## What is required
State how many lines of the data below hold the string "structure", giving nothing but the number.

## Records supplied
* * * * * * *

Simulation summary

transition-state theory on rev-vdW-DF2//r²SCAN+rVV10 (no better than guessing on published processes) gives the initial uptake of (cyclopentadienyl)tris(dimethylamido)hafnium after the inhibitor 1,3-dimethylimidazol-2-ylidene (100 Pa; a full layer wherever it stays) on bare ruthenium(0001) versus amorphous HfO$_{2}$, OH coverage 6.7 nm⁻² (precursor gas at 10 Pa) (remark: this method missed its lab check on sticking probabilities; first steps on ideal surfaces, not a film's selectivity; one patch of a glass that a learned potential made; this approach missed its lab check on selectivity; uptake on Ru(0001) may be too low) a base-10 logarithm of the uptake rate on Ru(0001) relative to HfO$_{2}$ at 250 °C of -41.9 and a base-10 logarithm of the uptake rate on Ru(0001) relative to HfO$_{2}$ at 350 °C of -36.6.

* * * * * * *

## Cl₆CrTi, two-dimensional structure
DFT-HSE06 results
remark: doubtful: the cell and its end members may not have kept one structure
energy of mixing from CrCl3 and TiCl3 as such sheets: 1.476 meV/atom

* * * * * * *

## Solved exercise
2